**PROBLEM TO WORK ON**
Quote the entries below from the line with "Hf₃Ge₂/silicon(001), with segregated" through the line with "stable | 0.02 |", both ends included, and only those lines.

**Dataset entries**

ML-r²SCAN+U+rVV10 gives Zn<sub>2</sub>O(CN<sub>2</sub>) (Pmn2<sub>1</sub>, No. 31) a hole effective mass m<sub>p</sub>* of 1.5 m₀.
ML-r²SCAN+rVV10 predicts that LaSnBi3 (Pbcm) has a free-carrier plasma frequency of 4.1 eV.
ML-r²SCAN+rVV10 with HSE06 band edges gives monolayer ZrSe2 on Ir(111) (remark: this method failed a lab check) a Φ<sub>Bn</sub> of 0.5 eV.
ML-r²SCAN+rVV10 gives Y<sub>2</sub>Zr<sub>3</sub>Te<sub>6</sub> (P-31m, No. 162) a formation energy of -1.2 eV per atom.
ML-DFT-r2SCAN gives Ti9Sn2Si2C6 (R-3m) a G-modulus of 121 GPa.
ML-r²SCAN with hybrid band edges predicts that Hf<sub>0.7</sub>Al<sub>0.3</sub>O<sub>1.35</sub>N<sub>0.34</sub>/1L WSe<sub>2</sub> (remark: a learned potential made the glass; this method failed a lab check) has a conduction band offset (insulator relative to the semiconductor) of 1.4 eV.
ML-r²SCAN+rVV10 predicts that amorphous GeSiSeS (atomic ratio Ge:Si:Se:S = 21:13:36:30) (remark: a learned potential made the glass) has a density of 3.2 g/cm3.
ML-r²SCAN with HSE06 band edges predicts that a Zn-site vacancy in SrZnAsF (P4/nmm, No. 129) (remark: further charges may be stable) has a (0/1-) charge transition level above the VBM of 0.0 eV.
ML-DFT-r2SCAN gives a neutral Cr-site vacancy in Mo<sub>3</sub>CrC<sub>3</sub> (P-6, No. 174) (Cr-rich) a defect formation energy of 1.8 eV.
ML-r²SCAN+rVV10 gives amorphous As51Sn42Si4W3 oxide (remark: a learned potential made the glass) a Young modulus of 69 GPa.
ML-DFT-r2SCAN gives Fe3Os on amorphous SiO2 (remark: a learned potential made the glass) an ideal work of separation with unrelaxed surfaces of 1.3 J m-2.
ML-DFT-r2SCAN predicts that Zr<sub>2</sub>AlN (Pmmn, No. 59) has a G-modulus of 86 GPa.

formula; method; remark; E_v(GaAs0.75Sb0.25) - E_v(In0.3125Al0.1875Ga0.5As) [eV]
GaAsSb (25% Sb)/In0.3125Al0.1875Ga0.5As heterojunction on a (001) AlAs0.25P0.75 substrate; ML-HSE06 with spin–orbit coupling; this method failed a lab check; 0.4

According to ML-GW (G0W0@r2SCAN), CrScS3 [#62] has an estimated direct gap Eg,dir with spin-orbit coupling included of 1.77 eV.

According to ML-HSE06, GaSnTaO6 [#145] has an estimated direct gap Eg,dir with spin-orbit coupling included of 4.77 eV.

At the ML-r2SCAN level, Na2BiLaF8 [#119] shows an estimated direct gap Eg,dir with spin-orbit coupling included of 5.09 eV.

At the ML-HSE06 level, Co(O2)(SO4) [#121] shows an estimated direct gap Eg,dir with spin-orbit coupling included of 2.38 eV.

At the ML-r2SCAN level, Li2CdP4O12 [#14] shows an estimated direct gap Eg,dir with spin-orbit coupling included of 5.67 eV.

At the ML-HSE06 level, K3Ba6Ga5Sb8 [#2] shows an estimated direct gap Eg,dir with spin-orbit coupling included of 1.00 eV.

At the ML-r2SCAN+rVV10 level, Al4Sb3As [#121] shows an estimated direct gap Eg,dir with spin-orbit coupling included of 1.29 eV.

At the ML-HSE06 level, Tl4BaTe7 [C2] shows an estimated direct gap Eg,dir with spin-orbit coupling included of 0.78 eV.

According to ML-r2SCAN+rVV10, BiGaO3 [R-3] has an estimated direct gap Eg,dir with spin-orbit coupling included of 3.41 eV.

According to ML-r2SCAN, Ra2FeO3 [#71] has an estimated direct gap Eg,dir with spin-orbit coupling included of 1.04 eV.

According to ML-r2SCAN+rVV10, Zr5WN8F2 [#4] has an estimated direct gap Eg,dir with spin-orbit coupling included of 1.98 eV.

At the ML-HSE06 level, Ba2CdSbP [#36] shows an estimated direct gap Eg,dir with spin-orbit coupling included of 0.87 eV.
# Estimates from a network trained on simulations for materials that may not exist

Calculations on Mo<sub>Al</sub> in AlCuSe<sub>4</sub>Zn<sub>2</sub> (I-42m) with ML-r2SCAN with HSE06 band edges (remark: further charges may be stable) yield a transition level above valence band (0/-1) of 2.02 eV.
Calculations on Al on Zr's site in Mg4ZrN4 (P-1) with ML-HSE (remark: further charges may be stable) yield a transition level above valence band (0/-1) of 0.66 eV.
{"formula": "AgMg2GaTe4", "sg": "I-42m", "case": "Ga-site Zn, under the most favorable growth conditions for the defect", "xc": "ML-r²SCAN+rVV10 with HSE06 band edges", "remark": "further charges may be stable", "formation energy with Fermi level at valence band top (charge 0) [eV]": 1.12}
{"formula": "walstromite (BaCa2Si3O9)", "case": "O-site C, under the most favorable growth conditions for the defect", "xc": "ML-r²SCAN with HSE06 band edges", "remark": "further charges may be stable", "formation energy with Fermi level at valence band top (charge 0) [eV]": 3.92}
{"formula": "Sr3(AsO3)2", "sg": "R-3c", "case": "vacant As site, under the most favorable growth conditions for the defect", "xc": "ML-r²SCAN with HSE06 band edges", "remark": "further charges may be stable", "formation energy with Fermi level at valence band top (charge 0) [eV]": 3.49}
{"formula": "Ba2InTiS5", "sg": "Cmc21", "case": "vacant Ba site, under the most favorable growth conditions for the defect", "xc": "ML-r²SCAN+rVV10 with HSE06 band edges", "remark": "further charges may be stable", "formation energy with Fermi level at valence band top (charge 0) [eV]": 1.85}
Crystal & Symmetry & Case & Functional & Remark & Result \\
\hline
La1 O12 Sc3 W2 & R3, No. 146 & - & ML-DFT (r2SCAN) & - & mean linear CTE at 300 K 6.3 ppm/°C \\
alumina–Ir₃Mn interface & - & - & ML-DFT (r2SCAN) & a learned potential made the glass; this method failed a lab check & Φ_m,eff 4.87 eV \\
Ca3 Pd2 Pt1 & P4/mmm, No. 123 & - & ML-DFT (r2SCAN) & - & estimated bandgap energy 0.00 eV \\
Ag1 Fe3 O5 & P6₃/m, No. 176 & - & ML-r²SCAN+U & - & estimated bandgap energy 1.65 eV \\
B3 Ga1 P4 Se2 Si1 & C2/c, No. 15 & - & ML-r²SCAN+rVV10 & - & shear elastic modulus 79 GPa \\
Sb(0001) on SnO2-ended BaSnO3(001) (cubic perovskite structure) & - & - & ML-r²SCAN+rVV10 & this method failed a lab check & work of separation 0.65 J/m² \\
Au3 Pt1 Sr6 & P2₁/c, No. 14 & - & ML-DFT (r2SCAN) & - & compression modulus 31.1 GPa \\
indium oxide (110) (bixbyite type)/Cu₃Au(111) interface & - & - & ML-r²SCAN+rVV10 & this method failed a lab check & work of separation 1.48 J/m² \\
Cu(Tc) alloy at 550 K & - & - & ML-DFT (r2SCAN) & - & grain-boundary segregation free energy ΔG_seg -0.30 eV \\
Sr3Mg2O5 & Immm & - & ML-DFT (r2SCAN) & - & high-frequency dielectric constant ε_∞ 3.46 \\
Ba1 Ga1 Pt1 Sr1 & R3m, No. 160 & - & ML-DFT (r2SCAN) & - & estimated bandgap energy 0.00 eV \\
La1 Ni1 Te3 & Cmcm, No. 63 & - & ML-r²SCAN, quasi-harmonic to first order & - & mean linear thermal expansion coefficient at 300 K from r2SCAN 14.6 ppm/°C \\
O5 Ru1 Sr1 & Cc, No. 9 & - & ML-r²SCAN+rVV10 & - & E_form -1.50 eV per atom \\
amorphous Si₀.₄₈La₀.₄₇Ca₀.₀₅O₁.₇₁ & - & - & ML-DFT (r2SCAN) & a learned potential made the glass & ε(0) 13.9 \\
Cr3 O6 V1 & R32, No. 155 & - & ML-r²SCAN+U & - & estimated bandgap energy 1.38 eV \\
Ag3 Au1 In16(010) surface & Ima2, No. 46 & - & ML-DFT (r2SCAN) & - & surface energy σ 0.42 J/m² \\
Al5 Cu1 Se8 & F-43m, No. 216 & F dopant on a Se site & an ML model of the study of a defect (r²SCAN, against HSE06's band edges) & further charges may be stable & energy of formation of the defect with the Fermi energy at the gap centre, in the growth limit that favours it 1.28 eV \\
monolayer HfSe2 on Ru(10-10) & - & - & ML-r²SCAN+rVV10 & - & unrelaxed work of adhesion 1.51 J/m² \\
RhPd2Pt5 & Fmmm & - & ML-DFT (r2SCAN) & - & estimated bandgap energy 0.00 eV \\
LaGa₀.₇₅In₀.₂₅O₃/lead zirconate interface, strained to PbSnO₃ (001) & - & - & an ML model of a dielectric-dependent hybrid+SOC & this method failed a lab check & ΔE_v (LaGa₀.₇₅In₀.₂₅O₃ relative to PbZrO₃) -0.87 eV \\
thulium oxyiodide (001) with a CsS(101) overlayer & - & - & ML-r²SCAN+rVV10 & this method failed a lab check & work of separation 0.15 J/m² \\
Ag7 Al7 Au1 Ga4 & R3m, No. 160 & - & ML-DFT (r2SCAN) & - & bare plasma frequency ω_pl 5.85 eV \\
Hf₃Ge₂/silicon(001), with segregated Zn & - & - & ML-r²SCAN with HSE06 band edges & this method failed a lab check & n-SBH 0.28 eV \\
C3Zn & I-42d & (102) surface & an ML model of the study of adsorption in HSE06+D4 (starting from r²SCAN's structures) & - & ΔE_O* (HSE06+D4) 0.64 eV \\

| Formula | Symmetry | Case | Theory | Remark | Charge-state transition level (0/−) referenced to the VBM [eV] |
|---|---|---|---|---|---|
| HgZn2Se3 | Pm | nitrogen incorporated on the selenium sublattice (N_Se) | ML-HSE06 | further charges may be stable | 0.02 |
| Mg4Mn2P21Br3 | Pm-3m | P on Mg's site | ML-HSE06 | further charges may be stable | 1.47 |
| ZrSe3 | P2_1/m | nitrogen incorporated on the selenium sublattice (N_Se) | ML-r2SCAN+rVV10 with HSE06 band edges | further charges may be stable | 0.46 |
| GaS | P-6m2 | As on S's site | ML-r2SCAN+rVV10 with HSE06 band edges | further charges may be stable | 0.47 |
| ScOCl | Pmmn | Ni on Sc's site | ML-DD-RSH-CAM | further charges may be stable | 1.67 |
| PdSeO3 | C2/m | nitrogen incorporated on the oxygen sublattice (N_O) | ML-r2SCAN+rVV10 with HSE06 band edges | further charges may be stable | 1.76 |
| GaAl3N4 | P-43m | Mg on Ga's site | ML-r2SCAN with HSE06 band edges | further charges may be stable | 1.07 |
| KCu4SiS4 | P2_1 | gallium incorporated on the silicon sublattice (Ga_Si) | ML-HSE06 | further charges may be stable | 0.22 |
| Ti2TeS6 | P-3 | tellurium monovacancy (V_Te) | ML-HSE06 | further charges may be stable | 0.26 |
| Ga2S3 | R3 | sulfur on the gallium site (S_Ga) | ML-HSE06 | further charges may be stable | 0.96 |
| MgCdZn2Se4 | I-42m | Li on Cd's site | ML-r2SCAN+rVV10 with HSE06 band edges | further charges may be stable | 0.35 |
| KCuCO3 | Ibca | iodine incorporated on the oxygen sublattice (I_O) | ML-HSE06 | further charges may be stable | 2.18 |
| MgAl2S4 | R-3m | magnesium on the aluminum site (Mg_Al) | ML-HSE06 | further charges may be stable | 0.46 |
| Na2Ca3PaS6 | C2/m | iodine incorporated on the sulfur sublattice (I_S) | ML-DD-RSH-CAM | further charges may be stable | 3.30 |
| Y2(GeN2)3 | R-3c | nitrogen monovacancy (V_N) | ML-HSE06 | further charges may be stable | 2.81 |
| KF·4H2O | P21/c | O vacancy | ML-HSE06 | further charges may be stable | 6.40 |
| MgSiO3 | P-1 | interstitial oxygen (O_i) | ML-r2SCAN with HSE06 band edges | further charges may be stable | 2.95 |
| antifluorite Be2C | - | phosphorus incorporated on the carbon sublattice (P_C) | ML-HSE06 | further charges may be stable | 2.15 |
| orthorhombic BaH2 | - | hydrogen monovacancy (V_H) | ML-DD-RSH-CAM | further charges may be stable | 4.41 |
| Ca5MgTe6 | C2/m | lithium incorporated on the magnesium sublattice (Li_Mg) | ML-HSE06 | further charges may be stable | 0.01 |
| Al8SbAs7 | F-43m | tungsten incorporated on the antimony sublattice (W_Sb) | ML-HSE06 | further charges may be stable | 0.85 |
| LaBi3O6 | P2_1 | nitrogen incorporated on the oxygen sublattice (N_O) | ML-r2SCAN with HSE06 band edges | further charges may be stable | 1.13 |
| GaAsTe | Pnma | iron incorporated on the tellurium sublattice (Fe_Te) | ML-HSE06 | further charges may be stable | 0.37 |
| wolframite-type InNbO4 | - | oxygen monovacancy (V_O) | ML-DD-RSH-CAM | further charges may be stable | 4.89 |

Formula  Symmetry  System  Method  Remark  Result
P42/mnm CrO2(110) on I41/amd YPO4(100)  -  -  ML-r²SCAN+rVV10  this method failed a lab check  work per unit area to separate the interface into two free surfaces 1.06 J/m^2
K2Li2CeO4  C2/m  -  ML-r²SCANh  -  estimated band gap 3.73 eV
a-Al0.37Si0.36La0.27Ox  -  -  ML-r2SCAN meta-GGA  a learned potential made the glass  estimated gap with tail states 4.36 eV
1L PtTe2 in contact with NbS2  -  -  ML-r²SCAN+rVV10  -  ideal work of separation (unrelaxed) 0.40 J/m^2
LiBeP  P4/nmm  O_P defect  ML-r²SCAN with HSE06 band edges  further charges may be stable  acceptor ionization energy (-1/0) 1.75 eV
monolayer SnSe2 on Cu(111)  -  -  ML-r²SCAN+rVV10  -  ideal work of separation (unrelaxed) 1.80 J/m^2
Mo2Ge3Nb  P4mm  -  ML-r2SCAN meta-GGA  -  shear modulus 115 GPa
TcNi3/HfO2 stack  -  -  ML-r2SCAN meta-GGA  a learned potential made the glass  work of separation W_sep without relaxation 1.97 J/m^2
amorphous Al66Ti29La5 oxide  -  -  ML-r2SCAN meta-GGA  a learned potential made the glass  ε(0) 14.2
ordered ScIn1.5Al1.5O6(11-20) slab  P312  -  ML-r2SCAN meta-GGA  -  surface energy γ 1.64 J/m^2
a-Te0.71Ge0.13As0.12Sb0.04  -  -  ML-r²SCAN with HSE06's shift  a learned potential made the glass; this method failed a lab check  estimated Tauc optical gap 0.61 eV
Hf6IrGa2(101) slab  Cmcm  -  ML-r2SCAN meta-GGA  -  work function Φ 3.99 eV
La4N2Se3  C2/c  Mg_La defect, in the growth that favours it most  ML-r²SCAN+rVV10 with HSE06 band edges  further charges may be stable  defect formation energy with EF halfway between the VBM and CBM 1.67 eV
TiMo3B4  Amm2  -  ML-r2SCAN meta-GGA  -  plasma energy 4.92 eV
AuSb2 contact to GaN(10-10)  -  -  ML-r²SCAN with HSE06 band edges  this method failed a lab check  n-type Schottky barrier height 1.03 eV
1L WS2 in contact with NbS2  -  -  ML-r²SCAN+rVV10  -  ideal work of separation (unrelaxed) 0.32 J/m^2
Li2BaTe2  P-3m1  -  ML-r²SCAN+rVV10  -  E_form -1.52 eV/atom
HfZr5Pa5Al  Cccm  -  ML-r2SCAN meta-GGA  -  estimated band gap 0.00 eV
BaZrTiSe4S  C2  -  ML-HSE06+D3  -  estimated band gap 0.87 eV
Cs2Ba2NpO6  C2/m  -  ML-r²SCAN and HSE06  -  static k value 12.2
NaLa(SO4)2  P21/m  at 300 K  ML-r2SCAN meta-GGA  -  isotopically pure lattice thermal conductivity 1.31 W m⁻¹ K⁻¹
Sc8GaRuRh  Imm2  neutral Ga vacancy, Ga-rich  ML-r2SCAN meta-GGA  -  E_f 2.99 eV
Pb4Sn11WTe16(100) slab  I4/mmm  -  ML-r²SCAN+rVV10  -  surface energy γ 0.34 J/m^2
Mn9H10N4O4  P-1  -  ML-r²SCAN+rVV10  -  hole effective mass mp* 5.0 m_0
Ni4In2RhSbO12  R3  -  ML-r2SCAN meta-GGA  -  plasma energy 0.87 eV
Rh7Co2(01-11) slab  P-3m1  -  ML-r²SCAN+rVV10  -  work function Φ 4.99 eV
a-Ta0.5Si0.28Zr0.22Ox  -  -  ML-r2SCAN meta-GGA  a learned potential made the glass  ε(0) 13.1
Hf6Pd5Sb  Immm  -  ML-r2SCAN meta-GGA  -  estimated band gap 0.00 eV
Zr7GeO16  P1  Al_Ge defect  ML-HSE06 hybrid DFT  further charges may be stable  acceptor ionization energy (-1/0) 0.88 eV
crystalline MoTiN2 on amorphous Al2O3  -  -  ML-r2SCAN meta-GGA  a learned potential made the glass; this method failed a lab check  metal gate effective work function 3.54 eV
α-CaF2  -  Li_Ca defect  ML-r²SCAN with HSE06 band edges  further charges may be stable  acceptor ionization energy (-1/0) 2.35 eV
SnC(10-11) slab  R32  -  ML-RPBE  -  Ead of H using RPBE -0.62 eV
- α-FeSi₂ on β-Ga₂O₃(010): ML-r2SCAN with HSE06 band edges (remark: this method failed a lab check) electron barrier 0.30 eV
- PtZn on α-Ga₂O₃(0001): ML-r2SCAN with HSE06 band edges (remark: this method failed a lab check) electron barrier 1.32 eV
- Y₂C on BP(110): ML-r2SCAN with HSE06 band edges (remark: this method failed a lab check) electron barrier 1.30 eV
- LaSn₃ on 6H-SiC(0001): ML-r2SCAN with HSE06 band edges (remark: this method failed a lab check) electron barrier 1.05 eV
- TiIr on 3C-SiC(001): ML-r2SCAN with HSE06 band edges (remark: this method failed a lab check) electron barrier 0.48 eV
- Zr₃Ga₂ on 6H-SiC(0001): ML-r2SCAN with HSE06 band edges (remark: this method failed a lab check) electron barrier 0.68 eV
- Re on Ge(001): ML-r2SCAN with HSE06 band edges (remark: this method failed a lab check) electron barrier 0.59 eV
- NbCrN on AlGaN₂(0001): ML-r2SCAN with HSE06 band edges (remark: this method failed a lab check) electron barrier 1.41 eV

Estimates from a network trained on simulations for possibly hypothetical materials

YGa2 on ZnO(0001); ML-r²SCAN with HSE06 band edges (remark: this method failed a lab check); Ec − EF at the interface: -0.83 eV
Ca3Mg3Mo2O12 (space group P222_1), (1 1 0) slab, from the bulk band edges; ML-r2SCAN; ionization energy: 6.49 eV
Hf3ZrBiC5 (space group Pm-3m); ML-r2SCAN (remark: without LO-TO splitting); top zone-centre optical mode: 645 cm-1
Ca6AgPt2 (space group Immm), Ag–Pt exchange defect, charge: 0; ML-r2SCAN; site-exchange energy for two neighboring atoms: 0.32 eV
Ga13.8Zn9.1W6.9Zr6.5O63.6 glass; ML-r2SCAN (remark: a learned potential made the glass); static relative permittivity εr: 13.5
In0.3125Al0.6875As0.6875Sb0.3125–InAsP (P fraction 0.1875) heterointerface grown on GaP0.5Sb0.5(001); ML-HSE06 + spin-orbit coupling (remark: this method failed a lab check); VBO (first layer relative to the second layer): 0.05 eV
Ti9Hg2C6F4 (space group P-31m); ML-r2SCAN; rigidity modulus: 48.0 GPa
Ca2NiO3Cl (space group P4/nmm); ML-r²SCAN+U; enthalpy of formation: -2.36 eV/atom
Sn3Ge20 (space group Pm-3n), (3 2 1) slab; ML-r2SCAN; surface formation energy: 0.91 J/m^2
SrLa2O4 (space group P1); ML-r2SCAN; r2SCAN electronic dielectric constant: 3.99
hexagonal Co(10-10) on top of orthorhombic TaVO5(100); ML-r²SCAN+rVV10 with HSE06 band edges (remark: this method failed a lab check); Ec − EF at the interface: 0.07 eV
interface between Er3Si5 and GaN(10-10); ML-r2SCAN; interface energy E_int: 0.12 J/m^2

**RESPONSE TO THIS TASK**
Hf₃Ge₂/silicon(001), with segregated Zn & - & - & ML-r²SCAN with HSE06 band edges & this method failed a lab check & n-SBH 0.28 eV \\
C3Zn & I-42d & (102) surface & an ML model of the study of adsorption in HSE06+D4 (starting from r²SCAN's structures) & - & ΔE_O* (HSE06+D4) 0.64 eV \\

| Formula | Symmetry | Case | Theory | Remark | Charge-state transition level (0/−) referenced to the VBM [eV] |
|---|---|---|---|---|---|
| HgZn2Se3 | Pm | nitrogen incorporated on the selenium sublattice (N_Se) | ML-HSE06 | further charges may be stable | 0.02 |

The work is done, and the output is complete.